* _EXERCISE BRIEF_
Print verbatim the opening line of the material and every subsequent line through the one containing "## Molecular dynamics".

* _INFORMATION SHOWN_

# Simulated properties of Zn5SbSe4SCl3, polymorph F3 (part 2 of 3)

The nominal charges in Zn5SbSe4SCl3 are Zn +2, Sb +3, Se -2, S -2 and Cl -1. A structure search gave the polymorphs and their orderings their names. “The learned potential” is the interatomic potential of that search. PET-MAD and PET-OMat are open learned potentials, and are named wherever they're used. Our DFT code, like VASP, is a plane-wave DFT code. These logs supplement a report on the compound, whose other calculations supply the inputs that aren't derived here.

## Molecular dynamics of Zn5SbSe4SCl3, polymorph F3

Classical molecular dynamics in a learned interatomic potential, by velocity Verlet with stochastic rescaling of the velocities and of the cell, which sample the constant-temperature, constant-pressure ensemble. It asks whether the structure survives heat, where it melts, and how its atoms move. The nuclei are classical, which overstates the heat capacity and the expansion of light or stiffly bound atoms near room temperature, and understates their motion. The potential has no explicit electrons. The runs last tens of picoseconds in small boxes, so surviving them shows that nothing happens quickly, and says nothing of slow decomposition.

Polymorph F3 has several orderings. Those run were F3-1 (54%) and F3-2 (38%), with the shares that they stand for at 300 K, by which the averages are weighted. No run is long enough for the orderings to come to equilibrium, so each keeps the one that it began with unless atoms are seen to move.

### Ordering F3-1

#### The box

Relaxed again in the learned potential, the cell has 14 atoms, with a = 3.902, b = 6.389 and c = 13.808 Å, α = 93.7°, β = 90.0° and γ = 90.0°. Its volume is 24.535 Å³ per atom, the same as in r²SCAN+rVV10. This is the smallest cell with its shortest edges, and all directions below refer to it.

| Atom | Element | x | y | z |
| --- | --- | --- | --- | --- |
| 1 | S | 0.0000 | 0.2508 | 0.8763 |
| 2 | Cl | 0.5000 | 0.2520 | 0.1038 |
| 3 | Cl | 0.5000 | 0.2215 | 0.6428 |
| 4 | Cl | 0.0000 | 0.7682 | 0.0345 |
| 5 | Zn | 0.0000 | 0.1254 | 0.0302 |
| 6 | Zn | 0.5000 | 0.5844 | 0.6241 |
| 7 | Zn | 0.0000 | 0.5214 | 0.3706 |
| 8 | Zn | 0.5000 | 0.1214 | 0.7994 |
| 9 | Zn | 0.0000 | 0.6185 | 0.8774 |
| 10 | Se | 0.0000 | 0.6818 | 0.5354 |
| 11 | Se | 0.5000 | 0.6702 | 0.2896 |
| 12 | Se | 0.5000 | 0.7388 | 0.7922 |
| 13 | Se | 0.0000 | 0.1521 | 0.3117 |
| 14 | Sb | 0.5000 | 0.9863 | 0.4131 |

It was repeated 4×3×2 times, which gives 336 atoms and a box 15.6 Å wide at its narrowest. The time step was 3 fs, set by the lightest atom.

#### Heating until it flows

Three independent runs began at 100 K and were heated at 20 K/ps at zero pressure, with the cell free to change size and shape. The first run's table has every element. Each row is a mean over 2 ps. An element's order is the projection of its 20 strongest Bragg amplitudes on those of the crystal at rest, Re Σ F(hkl) F₀(hkl)* / Σ |F₀(hkl)|². Vibration lowers it gently, and melting takes it to 0. Its move is the mean squared shift, in Å², of its atoms' mean positions since two rows before. The order counts as lost from where its mean over the atoms stays under 0.25, which sliding layers or turning groups can bring about too. The box flows from where every element's move stays over 1.5 Å².

| T (K) | Enthalpy (meV/atom) | V (Å³/atom) | S order | Cl order | Zn order | Se order | Sb order | Mean order | S move | Cl move | Zn move | Se move | Sb move |
| --- | --- | --- | --- | --- | --- | --- | --- | --- | --- | --- | --- | --- | --- |
| 120 | 0.0 | 24.677 | 0.99 | 0.97 | 0.98 | 0.97 | 0.99 | 0.98 | 0.00 | 0.00 | 0.00 | 0.00 | 0.00 |
| 160 | 9.8 | 24.668 | 0.99 | 0.97 | 0.97 | 0.97 | 0.99 | 0.97 | 0.00 | 0.00 | 0.00 | 0.00 | 0.00 |
| 199 | 19.9 | 24.619 | 0.99 | 0.96 | 0.97 | 0.96 | 0.99 | 0.97 | 0.00 | 0.00 | 0.00 | 0.00 | 0.00 |
| 239 | 28.5 | 24.734 | 0.99 | 0.95 | 0.96 | 0.95 | 0.99 | 0.96 | 0.00 | 0.00 | 0.00 | 0.00 | 0.00 |
| 279 | 40.1 | 24.791 | 0.99 | 0.95 | 0.96 | 0.95 | 0.98 | 0.96 | 0.00 | 0.00 | 0.00 | 0.00 | 0.00 |
| 319 | 50.5 | 24.650 | 0.98 | 0.93 | 0.95 | 0.95 | 0.98 | 0.95 | 0.00 | 0.00 | 0.00 | 0.00 | 0.00 |
| 358 | 59.8 | 24.724 | 0.98 | 0.93 | 0.95 | 0.94 | 0.98 | 0.95 | 0.00 | 0.00 | 0.00 | 0.00 | 0.00 |
| 398 | 69.7 | 24.960 | 0.98 | 0.92 | 0.94 | 0.93 | 0.98 | 0.94 | 0.00 | 0.00 | 0.00 | 0.00 | 0.00 |
| 438 | 83.1 | 24.987 | 0.98 | 0.92 | 0.93 | 0.92 | 0.97 | 0.93 | 0.00 | 0.00 | 0.00 | 0.00 | 0.00 |
| 478 | 98.9 | 24.958 | 0.97 | 0.91 | 0.92 | 0.91 | 0.97 | 0.92 | 0.00 | 0.01 | 0.01 | 0.01 | 0.01 |
| 518 | 104.3 | 24.880 | 0.98 | 0.91 | 0.92 | 0.91 | 0.97 | 0.92 | 0.00 | 0.00 | 0.00 | 0.00 | 0.00 |
| 557 | 116.0 | 24.919 | 0.97 | 0.90 | 0.91 | 0.91 | 0.97 | 0.92 | 0.00 | 0.00 | 0.00 | 0.00 | 0.00 |
| 597 | 127.7 | 25.323 | 0.98 | 0.89 | 0.91 | 0.89 | 0.96 | 0.91 | 0.00 | 0.01 | 0.01 | 0.01 | 0.01 |
| 637 | 139.1 | 25.223 | 0.97 | 0.88 | 0.91 | 0.89 | 0.97 | 0.91 | 0.00 | 0.01 | 0.00 | 0.01 | 0.00 |
| 677 | 147.5 | 25.285 | 0.97 | 0.88 | 0.91 | 0.88 | 0.96 | 0.90 | 0.00 | 0.01 | 0.01 | 0.01 | 0.00 |
| 716 | 156.5 | 25.112 | 0.97 | 0.88 | 0.90 | 0.89 | 0.96 | 0.90 | 0.00 | 0.01 | 0.01 | 0.01 | 0.01 |
| 756 | 170.5 | 25.369 | 0.97 | 0.86 | 0.88 | 0.88 | 0.96 | 0.89 | 0.00 | 0.01 | 0.01 | 0.01 | 0.01 |
| 796 | 179.3 | 25.427 | 0.96 | 0.86 | 0.88 | 0.87 | 0.95 | 0.88 | 0.00 | 0.01 | 0.01 | 0.01 | 0.01 |
| 836 | 189.3 | 25.538 | 0.96 | 0.84 | 0.87 | 0.87 | 0.96 | 0.88 | 0.00 | 0.01 | 0.01 | 0.01 | 0.00 |
| 876 | 200.2 | 25.303 | 0.96 | 0.84 | 0.86 | 0.85 | 0.95 | 0.87 | 0.00 | 0.01 | 0.01 | 0.00 | 0.00 |
| 915 | 217.1 | 25.287 | 0.96 | 0.83 | 0.85 | 0.85 | 0.95 | 0.86 | 0.00 | 0.01 | 0.01 | 0.01 | 0.01 |
| 955 | 224.0 | 25.327 | 0.96 | 0.82 | 0.85 | 0.84 | 0.94 | 0.86 | 0.01 | 0.02 | 0.01 | 0.01 | 0.01 |
| 995 | 241.0 | 25.430 | 0.96 | 0.83 | 0.85 | 0.84 | 0.94 | 0.86 | 0.01 | 0.01 | 0.01 | 0.01 | 0.01 |
| 1035 | 244.9 | 25.604 | 0.95 | 0.82 | 0.84 | 0.84 | 0.95 | 0.85 | 0.00 | 0.01 | 0.01 | 0.01 | 0.01 |
| 1074 | 267.0 | 25.349 | 0.96 | 0.83 | 0.83 | 0.83 | 0.94 | 0.84 | 0.01 | 0.02 | 0.01 | 0.01 | 0.01 |
| 1114 | 271.0 | 25.524 | 0.95 | 0.81 | 0.82 | 0.83 | 0.94 | 0.84 | 0.01 | 0.02 | 0.09 | 0.01 | 0.01 |
| 1154 | 276.2 | 25.603 | 0.95 | 0.80 | 0.81 | 0.82 | 0.94 | 0.83 | 0.01 | 0.02 | 0.03 | 0.01 | 0.01 |
| 1194 | 303.8 | 25.569 | 0.94 | 0.78 | 0.80 | 0.81 | 0.93 | 0.82 | 0.01 | 0.03 | 0.10 | 0.01 | 0.01 |
| 1234 | 323.7 | 25.735 | 0.94 | 0.76 | 0.79 | 0.80 | 0.92 | 0.81 | 0.03 | 0.04 | 0.11 | 0.03 | 0.04 |
| 1273 | 338.0 | 25.981 | 0.93 | 0.76 | 0.76 | 0.77 | 0.91 | 0.79 | 0.01 | 0.04 | 0.11 | 0.02 | 0.02 |
| 1313 | 337.9 | 26.143 | 0.93 | 0.73 | 0.75 | 0.75 | 0.91 | 0.77 | 0.01 | 0.03 | 0.08 | 0.03 | 0.04 |
| 1353 | 353.2 | 25.996 | 0.93 | 0.75 | 0.74 | 0.76 | 0.91 | 0.77 | 0.01 | 0.03 | 0.10 | 0.02 | 0.02 |
| 1393 | 366.6 | 26.105 | 0.92 | 0.75 | 0.73 | 0.74 | 0.90 | 0.76 | 0.04 | 0.06 | 0.07 | 0.06 | 0.07 |
| 1433 | 377.8 | 25.781 | 0.93 | 0.74 | 0.72 | 0.75 | 0.90 | 0.76 | 0.01 | 0.04 | 0.04 | 0.02 | 0.02 |
| 1472 | 406.2 | 26.236 | 0.91 | 0.70 | 0.70 | 0.75 | 0.90 | 0.74 | 0.05 | 0.11 | 0.12 | 0.04 | 0.03 |
| 1512 | 411.1 | 26.322 | 0.91 | 0.70 | 0.67 | 0.72 | 0.88 | 0.72 | 0.06 | 0.07 | 0.23 | 0.07 | 0.09 |
| 1552 | 426.3 | 26.516 | 0.90 | 0.66 | 0.66 | 0.67 | 0.88 | 0.70 | 0.06 | 0.12 | 0.20 | 0.08 | 0.08 |
| 1592 | 417.7 | 26.196 | 0.91 | 0.70 | 0.70 | 0.68 | 0.86 | 0.72 | 0.05 | 0.09 | 0.22 | 0.05 | 0.05 |
| 1631 | 426.1 | 26.574 | 0.86 | 0.64 | 0.63 | 0.66 | 0.87 | 0.67 | 0.06 | 0.12 | 0.28 | 0.06 | 0.07 |
| 1671 | 452.3 | 26.546 | 0.89 | 0.65 | 0.62 | 0.67 | 0.85 | 0.68 | 0.05 | 0.11 | 0.27 | 0.06 | 0.08 |
| 1711 | 478.0 | 26.589 | 0.88 | 0.59 | 0.57 | 0.65 | 0.84 | 0.64 | 0.05 | 0.19 | 0.74 | 0.06 | 0.05 |
| 1751 | 516.5 | 26.645 | 0.83 | 0.56 | 0.48 | 0.61 | 0.84 | 0.58 | 0.09 | 0.96 | 2.39 | 0.12 | 0.10 |
| 1791 | 580.6 | 27.388 | 0.67 | 0.40 | 0.26 | 0.47 | 0.76 | 0.41 | 0.45 | 1.51 | 3.33 | 0.37 | 0.32 |
| 1830 | 642.5 | 27.974 | 0.38 | 0.14 | 0.06 | 0.15 | 0.46 | 0.15 | 2.37 | 4.74 | 8.74 | 2.66 | 2.11 |
| 1870 | 679.2 | 29.311 | 0.16 | 0.07 | 0.02 | 0.03 | 0.18 | 0.05 | 5.78 | 9.50 | 12.12 | 4.65 | 3.75 |
| 1910 | 701.5 | 30.615 | 0.13 | 0.02 | 0.01 | 0.00 | 0.06 | 0.02 | 8.36 | 13.03 | 14.41 | 8.73 | 9.13 |
| 1950 | 736.7 | 30.940 | 0.07 | 0.00 | -0.01 | -0.01 | 0.06 | 0.00 | 7.36 | 18.72 | 14.71 | 11.56 | 16.00 |
| 1989 | 742.7 | 31.338 | 0.10 | 0.01 | 0.01 | -0.02 | 0.00 | 0.01 | 11.12 | 24.94 | 20.80 | 15.60 | 16.98 |
| 2029 | 768.3 | 31.802 | 0.03 | 0.00 | 0.00 | 0.01 | -0.01 | 0.01 | 11.30 | 22.88 | 21.53 | 15.25 | 13.81 |

The enthalpy (from the first point), volume and each element's order as polymorph F3 (ordering F3-1) is heated at 20 K/ps in the learned potential. The dashed line, at 1830 K, is where the order's mean over the atoms falls under 0.25 for good.

Heated at 20 K/ps, the crystal lost its order at about 1830 K and flowed from there. A perfect crystal with no surface superheats at this rate, so it would melt below where it flowed.

Another run, with the order's mean over the atoms, and the least move among the elements:

| T (K) | Enthalpy (meV/atom) | V (Å³/atom) | Mean order | Move |
| --- | --- | --- | --- | --- |
| 120 | 0.0 | 24.595 | 0.98 | 0.00 |
| 160 | 9.7 | 24.683 | 0.98 | 0.00 |
| 199 | 20.0 | 24.675 | 0.97 | 0.00 |
| 239 | 30.0 | 24.720 | 0.97 | 0.00 |
| 279 | 41.9 | 24.668 | 0.96 | 0.00 |
| 319 | 48.9 | 24.740 | 0.95 | 0.00 |
| 358 | 61.9 | 24.763 | 0.94 | 0.00 |
| 398 | 71.0 | 24.852 | 0.93 | 0.01 |
| 438 | 80.2 | 24.897 | 0.93 | 0.00 |
| 478 | 91.7 | 24.782 | 0.92 | 0.00 |
| 518 | 104.0 | 24.781 | 0.92 | 0.00 |
| 557 | 116.1 | 25.050 | 0.92 | 0.00 |
| 597 | 125.9 | 24.988 | 0.92 | 0.00 |
| 637 | 137.6 | 24.978 | 0.91 | 0.00 |
| 677 | 149.0 | 25.040 | 0.90 | 0.00 |
| 716 | 161.3 | 25.263 | 0.88 | 0.01 |
| 756 | 169.5 | 25.280 | 0.88 | 0.01 |
| 796 | 180.4 | 25.091 | 0.88 | 0.00 |
| 836 | 193.4 | 25.068 | 0.88 | 0.01 |
| 876 | 200.9 | 25.044 | 0.88 | 0.00 |
| 915 | 221.6 | 25.313 | 0.85 | 0.02 |
| 955 | 226.1 | 25.123 | 0.85 | 0.02 |
| 995 | 228.1 | 25.544 | 0.84 | 0.02 |
| 1035 | 248.0 | 25.641 | 0.83 | 0.01 |
| 1074 | 255.2 | 25.422 | 0.84 | 0.01 |
| 1114 | 269.1 | 25.489 | 0.83 | 0.02 |
| 1154 | 280.8 | 25.440 | 0.82 | 0.02 |
| 1194 | 298.1 | 25.835 | 0.80 | 0.01 |
| 1234 | 315.3 | 25.907 | 0.78 | 0.02 |
| 1273 | 309.6 | 25.738 | 0.79 | 0.01 |
| 1313 | 333.6 | 25.823 | 0.78 | 0.02 |
| 1353 | 354.3 | 25.954 | 0.77 | 0.01 |
| 1393 | 363.5 | 26.037 | 0.73 | 0.08 |
| 1433 | 379.2 | 26.084 | 0.75 | 0.02 |
| 1472 | 383.7 | 26.105 | 0.74 | 0.03 |
| 1512 | 420.4 | 26.435 | 0.71 | 0.02 |
| 1552 | 435.4 | 26.493 | 0.68 | 0.04 |
| 1592 | 440.4 | 26.545 | 0.70 | 0.04 |
| 1631 | 464.7 | 26.608 | 0.67 | 0.03 |
| 1671 | 493.3 | 27.693 | 0.59 | 0.08 |
| 1711 | 546.2 | 27.880 | 0.43 | 0.44 |
| 1751 | 604.8 | 28.269 | 0.19 | 1.41 |
| 1791 | 651.2 | 28.967 | 0.05 | 4.71 |
| 1830 | 688.1 | 29.998 | 0.02 | 8.12 |
| 1870 | 691.9 | 30.226 | 0.00 | 9.25 |
| 1910 | 717.8 | 31.154 | 0.00 | 11.43 |
| 1950 | 735.2 | 31.911 | 0.00 | 12.85 |
| 1989 | 749.6 | 32.103 | 0.01 | 12.32 |

Another run, with the order's mean over the atoms, and the least move among the elements:

| T (K) | Enthalpy (meV/atom) | V (Å³/atom) | Mean order | Move |
| --- | --- | --- | --- | --- |
| 120 | 0.0 | 24.523 | 0.98 | 0.00 |
| 160 | 10.9 | 24.551 | 0.98 | 0.00 |
| 199 | 22.0 | 24.597 | 0.97 | 0.00 |
| 239 | 31.3 | 24.718 | 0.96 | 0.00 |
| 279 | 39.3 | 24.743 | 0.96 | 0.00 |
| 319 | 51.2 | 24.701 | 0.95 | 0.00 |
| 358 | 62.1 | 24.630 | 0.94 | 0.00 |
| 398 | 73.7 | 24.790 | 0.93 | 0.00 |
| 438 | 86.2 | 24.963 | 0.93 | 0.00 |
| 478 | 92.0 | 24.978 | 0.93 | 0.01 |
| 518 | 108.1 | 24.945 | 0.92 | 0.00 |
| 557 | 117.4 | 25.156 | 0.91 | 0.00 |
| 597 | 125.2 | 24.965 | 0.91 | 0.01 |
| 637 | 133.0 | 25.094 | 0.90 | 0.01 |
| 677 | 144.8 | 25.320 | 0.89 | 0.01 |
| 716 | 166.6 | 25.274 | 0.88 | 0.00 |
| 756 | 172.3 | 25.162 | 0.87 | 0.01 |
| 796 | 186.1 | 25.219 | 0.87 | 0.01 |
| 836 | 195.1 | 25.489 | 0.87 | 0.01 |
| 876 | 206.2 | 25.511 | 0.86 | 0.01 |
| 915 | 212.4 | 25.339 | 0.86 | 0.00 |
| 955 | 228.4 | 25.275 | 0.86 | 0.02 |
| 995 | 235.7 | 25.327 | 0.84 | 0.02 |
| 1035 | 247.7 | 25.295 | 0.85 | 0.01 |
| 1074 | 260.1 | 25.179 | 0.83 | 0.01 |
| 1114 | 268.0 | 25.244 | 0.80 | 0.00 |
| 1154 | 281.7 | 25.754 | 0.78 | 0.00 |
| 1194 | 294.1 | 25.742 | 0.80 | 0.01 |
| 1234 | 312.6 | 25.994 | 0.80 | 0.02 |
| 1273 | 314.3 | 25.700 | 0.79 | 0.01 |
| 1313 | 331.0 | 25.641 | 0.78 | 0.01 |
| 1353 | 343.5 | 25.771 | 0.62 | 0.26 |
| 1393 | 355.9 | 26.339 | 0.56 | 0.34 |
| 1433 | 367.4 | 26.258 | 0.38 | 0.15 |
| 1472 | 381.1 | 26.340 | 0.24 | 0.60 |
| 1512 | 415.9 | 27.055 | 0.27 | 0.09 |
| 1552 | 430.0 | 26.881 | 0.30 | 0.06 |
| 1592 | 436.9 | 26.582 | 0.26 | 0.02 |
| 1631 | 456.8 | 26.480 | 0.28 | 0.04 |
| 1671 | 477.6 | 26.497 | 0.26 | 0.06 |
| 1711 | 498.4 | 27.120 | 0.28 | 0.12 |
| 1751 | 504.5 | 27.245 | 0.26 | 0.07 |
| 1791 | 525.6 | 27.386 | 0.22 | 0.29 |
| 1830 | 586.0 | 27.448 | 0.21 | 0.21 |
| 1870 | 662.5 | 28.197 | 0.07 | 2.56 |
| 1910 | 699.4 | 29.538 | 0.01 | 6.11 |
| 1950 | 730.4 | 30.991 | 0.00 | 8.27 |
| 1989 | 774.7 | 33.291 | 0.00 | 10.61 |
| 2029 | 789.7 | 34.249 | 0.01 | 11.78 |
| 2069 | 767.9 | 32.815 | 0.01 | 14.13 |

Read in the same way, the runs give:

| Run | Order lost (K) | Flows (K) |
| --- | --- | --- |
| 1 | 1830 | 1830 |
| 2 | 1751 | 1791 |
| 3 | 1791 | 1870 |

Over 3 independent heating runs the order was lost at 1791 ± 23 K. That error is the runs' scatter, and leaves out the potential's own. It is the standard error of the mean, or half the step between rows if that is larger.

* _EXPECTED ANSWER_
# Simulated properties of Zn5SbSe4SCl3, polymorph F3 (part 2 of 3)

The nominal charges in Zn5SbSe4SCl3 are Zn +2, Sb +3, Se -2, S -2 and Cl -1. A structure search gave the polymorphs and their orderings their names. “The learned potential” is the interatomic potential of that search. PET-MAD and PET-OMat are open learned potentials, and are named wherever they're used. Our DFT code, like VASP, is a plane-wave DFT code. These logs supplement a report on the compound, whose other calculations supply the inputs that aren't derived here.

## Molecular dynamics of Zn5SbSe4SCl3, polymorph F3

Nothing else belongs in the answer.